Required work :: Work out the number of lines with the word "states" in the material below, then reply with that number only.

────────────────────

Formula  Symmetry  Functional  Elastic modulus c12 [GPa]
CaLaMg2Sb2  P-3m1  ML-r2SCAN  34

ML-r2SCANh gives BaSrTi₄O₁₀ [P2₁] (remark: without LO-TO splitting) a top optical phonon of 884 cm-1.

ML-r2SCAN+rVV10 predicts that K3BiSb2HS7 [P-1] (remark: without LO-TO splitting) has a top optical phonon of 1899 cm-1.

ML-r²SCAN predicts that SrCa₂Ti₁₂Cu₆Ni₃O₃₆ [Cc] (remark: without LO-TO splitting) has a top optical phonon of 788 cm-1.

ML-r2SCAN+U gives orthorhombic perovskite scandium chromite (remark: without LO-TO splitting) a top optical phonon of 713 cm-1.

ML-r²SCAN gives Ba₃Sb₃WO₁₂ [P2₁] (remark: without LO-TO splitting) a top optical phonon of 799 cm-1.

ML-r²SCAN gives Ra2IrNbN6 [C2/m] (remark: without LO-TO splitting) a top optical phonon of 1384 cm-1.

ML-r²SCAN predicts that Ti₃NbSb [P4/mmm] (remark: without LO-TO splitting) has a top optical phonon of 290 cm-1.

ML-PBEsol+U predicts that InGaTiF₆ [C2] (remark: without LO-TO splitting) has a top optical phonon of 550 cm-1.

ML-r2SCAN+rVV10 predicts that BaBiAuAlSe₂ [Cmcm] (remark: without LO-TO splitting) has a top optical phonon of 335 cm-1.

ML-r²SCAN gives MgBAsO₅ [P2₁/c] (remark: without LO-TO splitting) a top optical phonon of 1116 cm-1.

ML-r2SCANh gives Li₃Mg₂F₇ [Cmc2₁] (remark: without LO-TO splitting) a top optical phonon of 601 cm-1.

ML-r2SCAN+rVV10 predicts that C₂TeSe₂ [C2/m] (remark: without LO-TO splitting) has a top optical phonon of 1831 cm-1.

ML-r²SCAN predicts that CaZnSi2O6 [Pc] (remark: without LO-TO splitting) has a top optical phonon of 1078 cm-1.

ML-r²SCAN predicts that Ga₂TaO₅ [I4/m] (remark: without LO-TO splitting) has a top optical phonon of 854 cm-1.

ML-r²SCAN gives Zr₅CuSi₃ [P6₃/mcm] (remark: without LO-TO splitting) a top optical phonon of 352 cm-1.

ML-r2SCANh gives ZnInAlO₄ [Cmcm] (remark: without LO-TO splitting) a top optical phonon of 812 cm-1.

ML-r2SCAN+rVV10 predicts that As₂Te₂S [C2/m] (remark: without LO-TO splitting) has a top optical phonon of 312 cm-1.

ML-r²SCAN predicts that K₃Sc₃Zn₁₂NiO₂₀ [P1] (remark: without LO-TO splitting) has a top optical phonon of 665 cm-1.

ML-r2SCAN+rVV10 gives SrHo₂Se₄ [P2/m] (remark: without LO-TO splitting) a top optical phonon of 203 cm-1.

ML-r2SCAN+rVV10 predicts that Ba₄Y₄Ag₂S₁₁ [P3̄m1] (remark: without LO-TO splitting) has a top optical phonon of 330 cm-1.

ML-r2SCAN+rVV10 gives silver molybdate [I4̄2m] (remark: without LO-TO splitting) a top optical phonon of 859 cm-1.

ML-r2SCAN+rVV10 predicts that Cs₂SeI₆ [Fm3̄m] (remark: without LO-TO splitting) has a top optical phonon of 167 cm-1.

ML-r²SCAN predicts that Mg₃Cu₂SnBi₃O₁₄ [P3m1] (remark: without LO-TO splitting) has a top optical phonon of 646 cm-1.

ML-r²SCAN predicts that Sr₂₁Eu₂O₂₄ [P2/m] (remark: without LO-TO splitting) has a top optical phonon of 467 cm-1.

* β-Al0.5In0.25Ga1.25O3/β-In0.5Ga1.5O3 on β-Al1.25In0.25Ga0.5O3(010): an ML model of a dielectric-dependent hybrid with spin–orbit coupling (remark: this method failed a lab check) hole barrier from the first layer into the second 0.0 eV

Output of a DFT surrogate for materials that may not exist (not calculations).

When the (0001) surface plane of InN3Sr3 [P63/m, No. 176] is calculated with ML-DFT-r2SCAN, the ionisation energy is 3.74 eV.

When amorphous tungsten-phosphorus-tellurium (39 at.% W, 11 at.% P and 50 at.% Te) is calculated with ML-r²SCAN with HSE06's shift (remark: a learned potential made the glass; this method failed a lab check), the predicted band gap energy by the Tauc method is 1.44 eV.

When a substitutional Al impurity at the Mg site (Al_Mg) in Mg3SSe2 [Cc, No. 9] (growth conditions giving the lowest defect formation energy) is calculated with ML-r²SCAN+rVV10 with HSE06 band edges (remark: further charges may be stable), the energy of defect formation with the Fermi level at the gap centre is -0.46 eV.

When tetragonal Ti5Si4 (100) on a cubic SrTiO3 (100) substrate is calculated with ML-r²SCAN+rVV10 (remark: this method failed a lab check), the work of separation (WoS) is 2.35 J/m².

At the ML-r2SCAN level, Ag5La4Sr (P4/mmm) shows a states at Fermi level of 0.78 per eV per atom.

Compound  Symmetry  System  Functional  Remark  Result
Ba3La2Mn3C4O18  Pnma  (011) surface, from the bulk band edges  ML-HSE06  -  ionization energy 4.98 eV
monolayer WSi2N4 on Ru(0001)  -  -  ML-r2SCAN+rVV10  -  unrelaxed work of separation 0.50 J/m²
Zn25Te9Se6S10  P-42m  Li-on-Zn substitution  ML-HSE06  further charges may be stable  transition level above valence band (0/-1) 0.08 eV
xenotime erbium(III) phosphate  -  Zr-on-Er substitution  ML-r2SCAN with HSE06 band edges  further charges may be stable; 4f levels left out  transition level above valence band (+1/0) 5.18 eV
SnCu2Sb2  P6_3/mmc  -  ML-r2SCAN  -  predicted band gap 0.00 eV
FeSbSe  P213  (100) surface  ML-r2SCAN+D4  -  ionization energy 4.84 eV
NaTaO3(001) with a W(110) overlayer  -  -  ML-r2SCAN+rVV10 with HSE06 band edges  -  electron barrier 0.18 eV
amorphous Sb23Te34Se43  -  -  ML-r2SCAN with HSE06's shift  a learned potential made the glass; this method failed a lab check  predicted Tauc gap 0.80 eV
Sr3Ga5MoO14  C2  -  ML-HSE06  -  electronic permittivity 3.32
magnesium germanium nitride (MgGeN2)  I-42d  Ge antisite on the Mg site  ML-HSE06  further charges may be stable  transition level above valence band (+1/0) 3.23 eV
S in Ru at 750 K  -  -  ML-r2SCAN  -  free energy of segregation to grain boundaries -1.64 eV
Co7Pd3  Im-3m  neutral Co monovacancy, under cobalt-rich conditions  ML-r2SCAN  -  formation energy 1.19 eV
Pm-3m LuMg(100) on Fm-3m SrO(100), fit 2  -  -  ML-r2SCAN+rVV10 with HSE06 band edges  this method failed a lab check  electron barrier 0.25 eV
metallic silver (Ag)  P6_3/mmc  single gold impurity atom  ML-r2SCAN  -  heat of solution from its element -0.05 eV
Cu6BiS6  Cm  -  ML-r2SCAN  -  bulk modulus 75 GPa
BaSrLa2Ga2O8  P21  -  ML-HSE06  -  predicted band gap 5.65 eV
YF3(111) with a Bi(0001) overlayer  -  -  ML-r2SCAN+rVV10 with HSE06 band edges  -  electron barrier 4.25 eV
MnRh2Zn6  C2/m  -  ML-r2SCAN  -  shear modulus 53 GPa
amorphous ZrO2-SiO2-Al2O3-HfO2 (26.5 mol% SiO2, 9.5 mol% HfO2 and 5.8 mol% Al2O3, balance ZrO2)  -  -  ML-r2SCAN  a learned potential made the glass  static dielectric constant 15.1
TaNbRuRh  I-4m2  -  ML-r2SCAN  -  plasma frequency 6.25 eV
amorphous Ga19Si29Te52  -  -  ML-HSE06  a learned potential made the glass  predicted gap without tail states 1.74 eV
Ba2PbO4(001) contacted by Pt(111)  -  -  ML-r2SCAN+rVV10 with HSE06 band edges  this method failed a lab check  electron barrier 0.08 eV
CsICl2(01-12) on top of cubic ZnS(110)  -  -  ML-r2SCAN+rVV10 with HSE06 band edges  -  valence offset (film less substrate) -0.67 eV
Na6Ge2S7  C2/c  -  ML-r2SCAN  -  static dielectric constant 9.7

{"formula": "yttrium aluminum arsenide YAlAs2", "sg": "I-42d", "xc": "ML-HSE06+D3", "ρ [g/cm³]": 4.75}
{"formula": "Ti2ON2", "sg": "I4mm", "xc": "ML-r2SCAN", "effective mass of holes in the a–b plane [mₑ]": 0.57}
{"formula": "ZrRhIn", "sg": "P-62m", "xc": "ML-r2SCAN", "real part of the dielectric function at 633 nm": 13.1}
{"formula": "calcium zirconium nitride Ca2Zr3N4", "sg": "P-3m1", "xc": "ML-PBEsol", "net spin moment [Bohr magnetons per atom]": 0.001}
{"formula": "Zn3TeS2", "sg": "Cc", "xc": "ML-r2SCAN+rVV10 and r2SCAN", "maximum g33 over all directions [mV m/N]": 6}
{"formula": "Ti6RuGa intermetallic", "sg": "Pm-3", "xc": "ML-r2SCAN", "inverse volume compressibility [GPa]": 136}
{"formula": "Sc3Bi intermetallic", "sg": "P21/m", "xc": "ML-r2SCAN", "E_coh (SOC) [eV/atom]": 3.84}
{"formula": "CaPd2Bi2 intermetallic", "sg": "P21/m", "xc": "ML-r2SCAN", "N(EF) [per eV per atom]": 0.422}
{"formula": "scandium magnesium antimonide ScMgSb", "sg": "Pnma", "xc": "ML-r2SCAN", "visible light transmittance of a 10 nm film [%]": 30.0}
{"formula": "GeCo7", "sg": "Cmmm", "xc": "ML-r2SCAN", "imaginary part of the interband dielectric function at 1.5 eV": 27.3}
{"formula": "Ir6Mg5Ga", "sg": "Immm", "xc": "ML-r2SCAN", "imaginary part of the interband dielectric function at 3 eV": 10.2}
{"formula": "Sr2AsTe", "sg": "Cmcm", "xc": "ML-r2SCAN+rVV10", "absorption cross section per unit volume of a small sphere in water from 700 to 1350 nm [μm²/μm³]": 2.80}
# Surrogate-model predictions for materials that may not exist (not first-principles results)

When the rhombohedral Co<sub>2</sub>GeO<sub>4</sub>(01-11) surface [R-3m] is calculated with ML-r2SCAN meta-GGA, the ionisation energy is 4.97 eV.

We ran ML-r2SCAN meta-GGA on the monoclinic InBa<sub>2</sub>O<sub>3</sub>F(110) surface [Pc] and found that its ionisation energy is 4.17 eV.

We ran ML-r2SCAN meta-GGA on the orthorhombic MnZrO<sub>3</sub>(011) surface [Pnma] and found that its ionisation energy is 4.68 eV.

When the orthorhombic SnHfO<sub>4</sub>(010) surface [Cmmm] is calculated with ML-r2SCAN+rVV10, the ionisation energy is 7.66 eV.

We ran ML-r2SCAN+U on the orthorhombic VCrO<sub>2</sub>Br<sub>2</sub>(100) surface [Pmm2] and found that its ionisation energy is 5.79 eV.

We ran ML-r2SCAN+rVV10 on the tetragonal Sc<sub>3</sub>AgAs<sub>2</sub>Te<sub>2</sub>(001) surface [P-4m2] and found that its ionisation energy is 5.16 eV.

When the cubic CdS<sub>2</sub>(201) surface [Pa-3] is calculated with ML-r2SCAN meta-GGA, the ionisation energy is 5.28 eV.

We ran ML-r2SCAN+rVV10 on the (11-23) surface of BaCd2Ta6O18 [R-3m] and found that its ionisation energy is 6.86 eV.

Within ML-r²SCAN, Sn₃Ga₃Nb₄MnLa (space group No. 36) is found to have an enthalpy of formation of -0.36 eV/atom.
The (112) facet of CaPr₂BaO₅ (space group No. 140) (from the bulk band edges) was studied in ML-r²SCAN (remark: 4f levels left out), where its IP equals 4.37 eV.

────────────────────

Exercise solution :: 2